Exercise directions =>
From the records below, print exactly the lines starting at the one containing "ScZr2NbO8 & I-4" and ending at the one containing "KGeP & P3m1", ends included, and nothing else.

Task input =>
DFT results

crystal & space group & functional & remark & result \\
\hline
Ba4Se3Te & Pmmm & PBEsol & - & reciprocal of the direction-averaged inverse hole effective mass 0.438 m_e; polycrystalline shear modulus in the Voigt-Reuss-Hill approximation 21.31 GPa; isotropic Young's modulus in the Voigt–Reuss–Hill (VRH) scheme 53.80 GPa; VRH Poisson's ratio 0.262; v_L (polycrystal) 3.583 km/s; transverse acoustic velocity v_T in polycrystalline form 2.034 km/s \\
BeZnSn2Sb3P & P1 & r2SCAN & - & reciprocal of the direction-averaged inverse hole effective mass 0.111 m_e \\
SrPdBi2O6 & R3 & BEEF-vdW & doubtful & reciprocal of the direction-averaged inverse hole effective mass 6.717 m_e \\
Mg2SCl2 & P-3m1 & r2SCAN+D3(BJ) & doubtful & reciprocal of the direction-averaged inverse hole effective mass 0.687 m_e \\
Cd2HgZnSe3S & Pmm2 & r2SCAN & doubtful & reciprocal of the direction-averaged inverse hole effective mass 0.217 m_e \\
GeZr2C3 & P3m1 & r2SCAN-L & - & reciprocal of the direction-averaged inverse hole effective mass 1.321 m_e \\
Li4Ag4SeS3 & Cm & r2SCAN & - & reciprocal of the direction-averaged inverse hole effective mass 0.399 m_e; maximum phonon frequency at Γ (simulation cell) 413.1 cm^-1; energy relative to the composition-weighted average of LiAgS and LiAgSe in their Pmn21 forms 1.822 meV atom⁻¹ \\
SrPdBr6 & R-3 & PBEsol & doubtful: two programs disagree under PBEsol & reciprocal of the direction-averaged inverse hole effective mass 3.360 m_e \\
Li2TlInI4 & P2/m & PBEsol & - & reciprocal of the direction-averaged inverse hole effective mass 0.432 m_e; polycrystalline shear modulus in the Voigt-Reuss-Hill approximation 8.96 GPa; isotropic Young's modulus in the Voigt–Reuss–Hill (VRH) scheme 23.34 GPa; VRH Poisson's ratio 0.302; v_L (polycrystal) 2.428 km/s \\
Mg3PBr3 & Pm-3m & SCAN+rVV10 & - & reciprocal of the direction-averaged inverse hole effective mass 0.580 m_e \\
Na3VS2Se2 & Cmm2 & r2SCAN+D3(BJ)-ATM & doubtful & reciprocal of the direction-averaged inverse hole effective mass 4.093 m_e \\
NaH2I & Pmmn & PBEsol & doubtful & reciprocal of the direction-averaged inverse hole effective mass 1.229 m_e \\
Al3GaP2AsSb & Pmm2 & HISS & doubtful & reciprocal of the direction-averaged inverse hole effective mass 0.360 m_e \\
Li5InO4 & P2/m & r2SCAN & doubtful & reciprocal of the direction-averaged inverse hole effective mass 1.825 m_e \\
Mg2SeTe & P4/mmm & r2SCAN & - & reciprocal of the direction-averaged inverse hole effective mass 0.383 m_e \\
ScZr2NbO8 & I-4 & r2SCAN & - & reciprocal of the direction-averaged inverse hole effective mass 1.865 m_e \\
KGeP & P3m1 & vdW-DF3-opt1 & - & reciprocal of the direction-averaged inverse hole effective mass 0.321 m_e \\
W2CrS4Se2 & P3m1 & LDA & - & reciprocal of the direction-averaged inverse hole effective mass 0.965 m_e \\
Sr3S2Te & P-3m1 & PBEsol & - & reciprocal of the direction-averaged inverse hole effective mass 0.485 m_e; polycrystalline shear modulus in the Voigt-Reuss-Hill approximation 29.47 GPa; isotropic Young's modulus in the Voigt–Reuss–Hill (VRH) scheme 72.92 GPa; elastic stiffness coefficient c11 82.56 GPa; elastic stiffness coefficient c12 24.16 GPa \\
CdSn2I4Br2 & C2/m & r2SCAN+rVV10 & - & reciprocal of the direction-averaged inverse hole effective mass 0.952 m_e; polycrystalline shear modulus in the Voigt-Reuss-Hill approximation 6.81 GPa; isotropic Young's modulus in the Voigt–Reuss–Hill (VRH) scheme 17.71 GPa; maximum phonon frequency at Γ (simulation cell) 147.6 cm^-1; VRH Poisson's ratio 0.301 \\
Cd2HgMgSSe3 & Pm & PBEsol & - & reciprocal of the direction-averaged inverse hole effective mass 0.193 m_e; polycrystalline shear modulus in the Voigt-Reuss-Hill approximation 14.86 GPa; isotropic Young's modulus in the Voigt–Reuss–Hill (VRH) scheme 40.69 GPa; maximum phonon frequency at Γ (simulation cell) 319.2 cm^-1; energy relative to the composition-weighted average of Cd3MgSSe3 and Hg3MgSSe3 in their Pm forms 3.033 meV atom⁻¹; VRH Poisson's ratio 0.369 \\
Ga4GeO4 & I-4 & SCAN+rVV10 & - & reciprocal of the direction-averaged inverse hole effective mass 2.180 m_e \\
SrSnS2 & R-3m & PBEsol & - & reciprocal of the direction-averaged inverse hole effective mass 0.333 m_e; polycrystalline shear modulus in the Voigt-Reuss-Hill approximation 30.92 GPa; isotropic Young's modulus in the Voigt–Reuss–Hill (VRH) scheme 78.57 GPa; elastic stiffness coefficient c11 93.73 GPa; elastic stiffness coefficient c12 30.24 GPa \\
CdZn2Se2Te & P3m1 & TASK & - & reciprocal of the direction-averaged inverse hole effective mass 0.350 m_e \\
---
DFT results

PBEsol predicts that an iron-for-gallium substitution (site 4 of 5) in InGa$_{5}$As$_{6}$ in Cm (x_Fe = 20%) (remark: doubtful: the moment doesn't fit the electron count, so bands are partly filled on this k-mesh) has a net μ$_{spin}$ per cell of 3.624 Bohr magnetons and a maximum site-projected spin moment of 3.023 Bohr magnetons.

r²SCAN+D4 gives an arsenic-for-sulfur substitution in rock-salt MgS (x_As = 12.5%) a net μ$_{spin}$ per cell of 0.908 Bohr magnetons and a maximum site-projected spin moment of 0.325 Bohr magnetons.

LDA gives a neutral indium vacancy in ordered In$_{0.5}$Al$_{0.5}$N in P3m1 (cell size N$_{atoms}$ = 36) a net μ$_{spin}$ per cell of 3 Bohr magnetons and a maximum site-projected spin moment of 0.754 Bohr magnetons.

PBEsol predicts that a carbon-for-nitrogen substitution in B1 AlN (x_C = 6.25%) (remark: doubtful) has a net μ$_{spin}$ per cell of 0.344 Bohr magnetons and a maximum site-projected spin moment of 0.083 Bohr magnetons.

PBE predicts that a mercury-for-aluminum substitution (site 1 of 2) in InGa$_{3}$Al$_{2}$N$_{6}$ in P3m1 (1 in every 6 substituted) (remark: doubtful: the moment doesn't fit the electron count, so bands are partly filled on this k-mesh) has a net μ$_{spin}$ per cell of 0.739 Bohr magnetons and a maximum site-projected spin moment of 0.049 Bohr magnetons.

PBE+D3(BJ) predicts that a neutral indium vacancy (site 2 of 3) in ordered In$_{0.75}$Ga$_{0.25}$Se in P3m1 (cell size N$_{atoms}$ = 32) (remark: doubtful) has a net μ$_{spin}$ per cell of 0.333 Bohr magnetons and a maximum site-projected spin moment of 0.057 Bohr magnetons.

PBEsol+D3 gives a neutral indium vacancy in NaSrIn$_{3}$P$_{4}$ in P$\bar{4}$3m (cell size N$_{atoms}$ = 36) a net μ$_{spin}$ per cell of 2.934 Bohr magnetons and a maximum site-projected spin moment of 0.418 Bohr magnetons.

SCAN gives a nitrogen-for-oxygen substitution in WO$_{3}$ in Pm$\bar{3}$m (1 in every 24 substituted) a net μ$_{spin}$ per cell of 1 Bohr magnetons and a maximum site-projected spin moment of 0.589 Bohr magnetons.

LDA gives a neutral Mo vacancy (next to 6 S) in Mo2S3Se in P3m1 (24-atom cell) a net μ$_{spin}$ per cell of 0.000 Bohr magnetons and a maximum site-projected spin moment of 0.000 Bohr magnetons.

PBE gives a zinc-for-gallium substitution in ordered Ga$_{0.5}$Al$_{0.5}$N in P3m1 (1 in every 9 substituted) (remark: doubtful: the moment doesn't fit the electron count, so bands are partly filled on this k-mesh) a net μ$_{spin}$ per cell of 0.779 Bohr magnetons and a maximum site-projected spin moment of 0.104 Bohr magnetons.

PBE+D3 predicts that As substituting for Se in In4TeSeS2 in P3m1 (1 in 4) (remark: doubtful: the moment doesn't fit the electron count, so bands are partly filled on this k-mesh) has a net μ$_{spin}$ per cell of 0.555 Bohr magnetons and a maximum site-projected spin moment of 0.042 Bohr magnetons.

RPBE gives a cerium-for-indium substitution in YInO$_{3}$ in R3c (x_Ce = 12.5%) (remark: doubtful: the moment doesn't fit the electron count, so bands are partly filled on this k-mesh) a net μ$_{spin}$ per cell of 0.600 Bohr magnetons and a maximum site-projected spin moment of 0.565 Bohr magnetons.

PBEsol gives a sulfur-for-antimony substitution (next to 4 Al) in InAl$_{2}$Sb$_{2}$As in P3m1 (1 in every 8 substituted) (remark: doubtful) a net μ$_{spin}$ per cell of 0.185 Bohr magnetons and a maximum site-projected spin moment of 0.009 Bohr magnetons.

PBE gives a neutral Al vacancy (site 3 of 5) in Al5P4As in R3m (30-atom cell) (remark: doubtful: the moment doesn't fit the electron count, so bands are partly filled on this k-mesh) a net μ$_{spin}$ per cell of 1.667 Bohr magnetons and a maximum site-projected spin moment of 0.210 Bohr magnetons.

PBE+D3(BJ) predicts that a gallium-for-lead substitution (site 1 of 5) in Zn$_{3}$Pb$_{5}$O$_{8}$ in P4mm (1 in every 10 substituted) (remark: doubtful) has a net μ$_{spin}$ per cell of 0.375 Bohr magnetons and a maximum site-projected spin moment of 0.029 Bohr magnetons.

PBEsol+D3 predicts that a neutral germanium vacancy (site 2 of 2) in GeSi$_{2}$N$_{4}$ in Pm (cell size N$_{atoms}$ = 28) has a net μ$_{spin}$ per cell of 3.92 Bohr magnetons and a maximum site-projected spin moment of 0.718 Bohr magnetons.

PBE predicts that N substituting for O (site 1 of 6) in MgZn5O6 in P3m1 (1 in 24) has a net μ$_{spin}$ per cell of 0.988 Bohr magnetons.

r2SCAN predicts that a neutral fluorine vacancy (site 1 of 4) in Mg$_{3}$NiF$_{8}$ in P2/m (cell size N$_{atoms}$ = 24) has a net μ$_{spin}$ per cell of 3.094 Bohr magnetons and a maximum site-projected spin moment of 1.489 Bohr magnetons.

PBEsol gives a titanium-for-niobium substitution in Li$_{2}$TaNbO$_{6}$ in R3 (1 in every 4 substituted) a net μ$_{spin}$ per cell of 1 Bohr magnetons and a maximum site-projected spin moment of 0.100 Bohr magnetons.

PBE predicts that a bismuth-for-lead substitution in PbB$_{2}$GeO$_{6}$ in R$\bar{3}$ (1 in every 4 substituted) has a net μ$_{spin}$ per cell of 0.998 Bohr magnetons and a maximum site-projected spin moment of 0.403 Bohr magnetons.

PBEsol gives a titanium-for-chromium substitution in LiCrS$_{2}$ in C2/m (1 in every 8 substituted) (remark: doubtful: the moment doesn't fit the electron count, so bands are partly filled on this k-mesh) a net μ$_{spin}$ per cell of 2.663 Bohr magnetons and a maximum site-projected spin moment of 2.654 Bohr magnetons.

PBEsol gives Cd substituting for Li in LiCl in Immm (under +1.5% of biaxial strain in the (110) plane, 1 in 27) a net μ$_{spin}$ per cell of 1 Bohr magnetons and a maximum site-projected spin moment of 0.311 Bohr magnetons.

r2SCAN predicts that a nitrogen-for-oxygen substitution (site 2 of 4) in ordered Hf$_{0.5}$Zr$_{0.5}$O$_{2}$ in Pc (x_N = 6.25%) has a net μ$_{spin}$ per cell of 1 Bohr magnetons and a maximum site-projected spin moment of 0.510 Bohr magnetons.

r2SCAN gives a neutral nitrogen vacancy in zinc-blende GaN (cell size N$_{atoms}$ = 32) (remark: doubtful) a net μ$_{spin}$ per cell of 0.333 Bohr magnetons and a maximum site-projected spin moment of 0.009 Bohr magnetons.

Worked solution =>
ScZr2NbO8 & I-4 & r2SCAN & - & reciprocal of the direction-averaged inverse hole effective mass 1.865 m_e \\
KGeP & P3m1 & vdW-DF3-opt1 & - & reciprocal of the direction-averaged inverse hole effective mass 0.321 m_e \\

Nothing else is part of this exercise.